=== PROBLEM ===
Find how many lines of the following entries contain "trigonal". Reply with the number alone.

=== PROVIDED RECORDS ===
Values estimated by a neural network (not simulated directly):

Calculations on a Ba vacancy in BaCa4Au2O8 (I4/mmm) (in the growth environment that most promotes this defect) with ML-r2SCAN with HSE06 band edges (remark: further charges may be stable) yield a formation energy with the Fermi level at midgap of 1.47 eV.
With ML-r2SCAN+rVV10 with HSE06 band edges, we obtain for S replacing As in GaGeAs (P3m1) (in the growth environment that most promotes this defect) (remark: further charges may be stable) a formation energy with the Fermi level at midgap of 0.85 eV.
With ML-r2SCAN with HSE06 band edges, we obtain for F replacing O in ZnZrO3 (R3c) (in the growth environment that most promotes this defect) (remark: further charges may be stable) a formation energy with the Fermi level at midgap of -0.49 eV.
With ML-r2SCAN with HSE06 band edges, we obtain for Pt replacing Ti in alpha-Bi2Ti4O11 (in the growth environment that most promotes this defect) (remark: further charges may be stable) a formation energy with the Fermi level at midgap of 0.43 eV.
Calculations on Se on O's site in AgVO3·H2O (Pnma) (in the growth that favours it most) with ML-r2SCAN+rVV10 with HSE06 band edges (remark: further charges may be stable) yield a formation energy with the Fermi level at midgap of 2.01 eV.
With an ML model of the study of a defect (r2SCAN, against HSE06's band edges), we obtain for N replacing O in Li3TaO4 (Pmn2_1) (remark: further charges may be stable) a defect formation energy (DFE) with E_F at the center of the band gap, under defect-favoring growth conditions of 1.90 eV.
With ML-r2SCAN with HSE06 band edges, we obtain for Li replacing Ca in K2Ca2Si2PbO9 (P2_1/c) (in the growth environment that most promotes this defect) (remark: further charges may be stable) a formation energy with the Fermi level at midgap of 1.10 eV.
Calculations on Na replacing Ca in CaO (P6_3mc) with an ML model of the study of a defect (r2SCAN, against HSE06's band edges) (remark: further charges may be stable) yield a defect formation energy (DFE) with E_F at the center of the band gap, under defect-favoring growth conditions of -0.24 eV.
With ML-r2SCAN+rVV10 with HSE06 band edges, we obtain for Mg replacing In in Cu2InAlTe4 (I-42m) (in the growth environment that most promotes this defect) (remark: further charges may be stable) a formation energy with the Fermi level at midgap of 0.03 eV.
Calculations on Na on Rh's site in LiLa4RhO8 (Cmmm) (in the growth that favours it most) with ML-r2SCAN with HSE06 band edges (remark: further charges may be stable) yield a formation energy with the Fermi level at midgap of -0.31 eV.
Calculations on Al replacing Zr in ZrMo2O8 (C2/m) (in the growth environment that most promotes this defect) with ML-r2SCAN+rVV10 with HSE06 band edges (remark: further charges may be stable) yield a formation energy with the Fermi level at midgap of 0.98 eV.
With ML-r2SCAN with HSE06 band edges, we obtain for I on O's site in B6O (R-3m) (in the growth that favours it most) (remark: further charges may be stable) a formation energy with the Fermi level at midgap of 4.87 eV.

Learned estimates of DFT results for possibly hypothetical materials (not simulated directly)

Formula  Symmetry  Method  TD [K]
monoclinic Sn₅Te₄W₅S₈  No. 12  ML-r2SCAN+rVV10  212
IrSnP  P21  ML-DFT-r2SCAN  342
tetragonal Ru₄LaRbAs₄  No. 123  ML-DFT-r2SCAN  279
In2GeSe  P3m1  ML-DFT-r2SCAN  214
trigonal Pt₇La₅Sr₂₁  No. 156  ML-DFT-r2SCAN  136
rhombohedral Rh₆In₇Mn₁₅Ti₅  No. 160  ML-DFT-r2SCAN  339
orthorhombic Ce₄As₃Te  No. 47  ML-r2SCAN+rVV10  271
trigonal Mo₂Co₂Mn₄TaMg₃  No. 157  ML-DFT-r2SCAN  405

=== ANSWER SPACE ===
2